> **Exercise details**
Each line below containing the word "superlattice" needs to be shown.

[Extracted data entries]
Simulation summary

- β-Si₃N₄ in P6₃/m, V_N-Si_N, charge +1, spin 1/2, on the N site with 3 Si at a mean 1.73 Å and the N site with 3 Si at a mean 1.74 Å, about C1 symmetry, nucleus: N with 3 Si at 1.74 to 1.79 Å, 4.32 Å from the atom with the most spin: DD-PBE0 on HSE06 geometries ¹⁴N Fermi contact hyperfine constant 20.8 MHz, ¹⁴N anisotropic hyperfine constant b (A∥ = a + 2b) 2.10 MHz, C_Q(¹⁴N) -2.38 MHz, net unpaired spin inside the atomic Voronoi polyhedron 0.042 electrons
- GaN, Feᵢ defect, charge +2, spin 2, about Cs symmetry, nucleus: N with 1 Fe at 1.93 Å and 4 Ga at 1.99 to 2.20 Å, 1.93 Å from the atom with the most spin: PBEsol on HSE06 geometries ¹⁴N Fermi contact hyperfine constant 4.01 MHz, ¹⁴N anisotropic hyperfine constant b (A∥ = a + 2b) 0.26 MHz, C_Q(¹⁴N) -0.23 MHz, net unpaired spin inside the atomic Voronoi polyhedron 0.234 electrons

Computed values

compound & space group & system & method & remark & result \\
\hline
Nb2VMn3 & P63/mmc & spins parallel & DFT (PBEsol) & doubtful & largest spin moment on one atom 0.364 μB \\
rhombohedral NaNCO & R-3 & - & rev-vdW-DF2 & - & energy of formation -0.3 eV/atom \\
LiScPdGe & P-43m & - & SCAN & - & density of states within about 0.4 eV of the Fermi level 0.419 states/eV per atom \\
C4Br4S3 & P-1 & - & r2SCAN+D3(BJ) & - & shear modulus (Hill average) 4.93 GPa; Young's modulus (Hill average) 12.83 GPa; Poisson's ratio (Hill average) 0.301 \\
hexagonal Zn$_{3}$Pt$_{2}$Ce & P6/mmm & -3% isotropic strain within the (0001) plane & DFT (PBEsol) & doubtful & net moment 0.0 μB/atom \\
tetragonal NbZr$_{4}$C$_{4}$ & I4/m & - & HSE12s & - & density of states within about 0.2 eV of the Fermi level 0.427 states/eV per atom; shear modulus (Hill average) 128.9 GPa; Young's modulus (Hill average) 320.4 GPa; elastic constant C11 409.2 GPa; elastic constant C12 76.12 GPa; elastic constant C13 137.0 GPa \\
monoclinic Y$_{6}$Sb$_{5}$S & C2/m & in the Y$_{6}$As$_{5}$S lattice & r2SCAN meta-GGA & - & density of states within about 0.4 eV of the Fermi level 0.180 states/eV per atom \\
tetragonal Ti$_{2}$ZrHfAs$_{2}$ & I4mm & - & HSE06 hybrid DFT & - & density of states within about 0.4 eV of the Fermi level 0.415 states/eV per atom \\
rhombohedral Ge$_{3}$Si$_{3}$N$_{8}$ & R3 & uniaxial [0001] strain of +3%, laterally clamped & HSE06 hybrid DFT & - & calculated smallest direct gap 4.479 eV; energy relative to the unstrained cell 13.72 meV/atom; uniaxial stress, positive in tension 14.25 GPa \\
tetragonal Al$_{3}$RhCu$_{2}$ & P4/mmm & in the Ru$_{2}$RhAl$_{3}$ lattice & DFT (PBEsol) & - & density of states within about 0.2 eV of the Fermi level 0.329 states/eV per atom \\
monoclinic ZnPb$_{2}$O$_{2}$Cl$_{2}$ & C2/m & - & DFT-LDA & doubtful: it includes the strain energy of another functional's geometry & energy of formation -1.4 eV/atom \\
monoclinic CdZnMg$_{4}$O$_{6}$ & C2 & +1% strain applied along the [010] axis & PET-MAD-S 1.6 (machine-learned potential) & - & volume 10 Å³/atom \\
thortveitite-type Sc$_{2}$Si$_{2}$O$_{7}$ & - & - & SevenNet-0 (machine-learned potential) & - & energy of formation -3.2 eV/atom \\
monoclinic SbS$_{2}$ & C2/m & -3% isotropic strain within the (001) plane & r2SCAN+D3(BJ) & - & calculated band gap 1.4 eV \\
monoclinic Al$_{2}$WTi$_{2}$ & C2/m & - & EAM (force field) & doubtful: it relaxed to a cell whose proportions differ from the given one's by over 8% & shear modulus (Hill average) 32.83 GPa; Young's modulus (Hill average) 87.59 GPa; Poisson's ratio (Hill average) 0.334; longitudinal speed of sound in a polycrystal 4.587 km/s; transverse speed of sound in a polycrystal 2.289 km/s; elastic Debye temperature 293.5 K \\
tetragonal Al$_{5}$PAs$_{2}$Sb$_{2}$ & I-4m2 & - & r2SCAN meta-GGA & - & mean electron mass 0.23 m_e \\
tetragonal SnPt$_{4}$Sr$_{2}$GeSi$_{2}$ & P-4m2 & at p = 8 GPa & TPSS & - & density of states within about 0.2 eV of the Fermi level 0.408 states/eV per atom \\
trigonal SnIn$_{2}$STe$_{2}$ & P3m1 & - & r2SCAN meta-GGA & - & energy of formation -0.4 eV/atom \\
rhombohedral GaIn$_{6}$P$_{7}$ & R3 & - & r2SCAN meta-GGA & - & volume 25 Å³/atom \\
trigonal MoTaCN & P3m1 & +1% isotropic strain within the (0001) plane & OFR2 & - & density of states within about 0.4 eV of the Fermi level 0.427 states/eV per atom \\
monoclinic Sn$_{3}$Si$_{2}$GeN$_{8}$ & Cm & at p = 10 GPa & LAK & - & mean electron mass 0.32 m_e \\
hexagonal In$_{3}$PdIrTi$_{3}$ & P-6 & - & DFT (PBEsol) & - & energy of formation -0.5 eV/atom \\
Ba2Cu2ZnO2S2 & I4/mmm & - & r2SCAN meta-GGA & - & hole mass (harmonic mean over directions) 0.800 m_e \\
InMnGaCl6 & P312 & spins alternating (10-11) planes & vdW-DF-C09 & doubtful: it includes the strain energy of another functional's geometry & energy relative to the ferromagnetic start -2.96 meV per Mn atom \\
PtPdTe2Se2 in P2/m, 1 + 1 superlattice / PBEsol / electronic density of states near the Fermi level (within about 0.4 eV) 0.405 states/eV per atom
trigonal Pd2Ni2SeSTe2 in No. 156, 1/1 superlattice / PBE / electronic density of states near the Fermi level (within about 0.4 eV) 0.611 states/eV per atom
rhombohedral Hf3CN in No. 148 / MS2 / electronic density of states near the Fermi level (within about 0.4 eV) 0.536 states/eV per atom
Ti4CN3 in Cmmm / LDA / electronic density of states near the Fermi level (within about 0.4 eV) 0.358 states/eV per atom
hexagonal tungsten nitride (WN) in No. 194 / PBE / electronic density of states near the Fermi level (within about 0.4 eV) 0.425 states/eV per atom
hexagonal WRe3 intermetallic in No. 187 / WC / electronic density of states near the Fermi level (within about 0.4 eV) 0.965 states/eV per atom
monoclinic PtPdTe2SeS in No. 6, 2/2 superlattice / optB88-vdW / electronic density of states near the Fermi level (within about 0.4 eV) 0.400 states/eV per atom
monoclinic lithium magnesium bismuth arsenide (Li2Mg2BiAs) in No. 11, 2/2 superlattice / r²SCAN+rVV10 / electronic density of states near the Fermi level (within about 0.4 eV) 0.107 states/eV per atom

First-principles data

Q: What does DFT (PBE) give for Zr3TeSe3S2 in R3 (on the lattice of Pt3TeSe3S2)?
A: The density of states N(E) averaged over approximately EF ± 0.2 eV is 0.266 states/eV per atom.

Within r²SCAN, LiAgCdSnSe4 [I-4] is found to have a ρ_calc of 5.02 g/cc, an energy above the convex hull of competing phases of 1 meV per atom and a crystal binding energy relative to isolated atoms of 3.03 eV atom⁻¹.

Co2RhS4 [Imma] was studied in HSE, where its calculated Eg equals 1.48 eV.

CrVWO₆ (chromium vanadium tungsten oxide) [P4₂nm] was studied in r²SCAN, where its mean atomic volume equals 10.4 Å³ per atom.

ZnPt₃O₄ (zinc platinum oxide) [P-43n] was studied in r²SCAN, where its mean atomic volume equals 11.7 Å³ per atom.

Within r²SCAN+D4, H₈SiBC₄N [P-1] is found to have a formation enthalpy of 0.03 eV atom⁻¹.

Within r²SCAN+rVV10, InSnSiAs [R3m] is found to have a ρ_calc of 5.06 g/cc, an energy above the convex hull of competing phases of 106 meV per atom and a crystal binding energy relative to isolated atoms of 3.57 eV atom⁻¹.

Within r²SCAN, Ti₂GaO (titanium gallium oxide) [P6₃/mmc] is found to have a bulk modulus K of 165 GPa.

Within r²SCAN, Nb₅MoB₁₂ (niobium molybdenum boride) [P6/mmm] is found to have a magnetic moment per atom of 0.00 μB per atom.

DFT results

1. ZnCd<sub>2</sub>S<sub>2</sub>Se (#156): HSE06@PBE calculated direct gap E<sub>g</sub>,dir 1.919 eV
2. beta-silicon carbide, uniaxial strain ∥ [001]: -1%: vdW-DF-cx direction-averaged hole mass m<sub>h</sub> (harmonic mean) 0.502 mₑ, energy difference ΔE with respect to the unstrained lattice 1.053 meV per atom, tension-positive uniaxial stress -3.160 GPa; vs measured: unstrained SiC (3C, F-43m): hole mass 0.45 m_e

{"formula": "substitutional Mo at the Ru site of the Σ5 (310)[001] symmetric tilt grain boundary in CsCl-type RuAl", "case": "solute concentration at the boundary of 1 atom/0.84 nm²", "xc": "RPBE", "remark": "not checked against measurements", "ΔE_seg for the lowest-energy segregation site, bulk RuAl substitutional reference (negative = attractive) [eV]": -1.13}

> **Answer section**
PtPdTe2Se2 in P2/m, 1 + 1 superlattice / PBEsol / electronic density of states near the Fermi level (within about 0.4 eV) 0.405 states/eV per atom
trigonal Pd2Ni2SeSTe2 in No. 156, 1/1 superlattice / PBE / electronic density of states near the Fermi level (within about 0.4 eV) 0.611 states/eV per atom
monoclinic PtPdTe2SeS in No. 6, 2/2 superlattice / optB88-vdW / electronic density of states near the Fermi level (within about 0.4 eV) 0.400 states/eV per atom
monoclinic lithium magnesium bismuth arsenide (Li2Mg2BiAs) in No. 11, 2/2 superlattice / r²SCAN+rVV10 / electronic density of states near the Fermi level (within about 0.4 eV) 0.107 states/eV per atom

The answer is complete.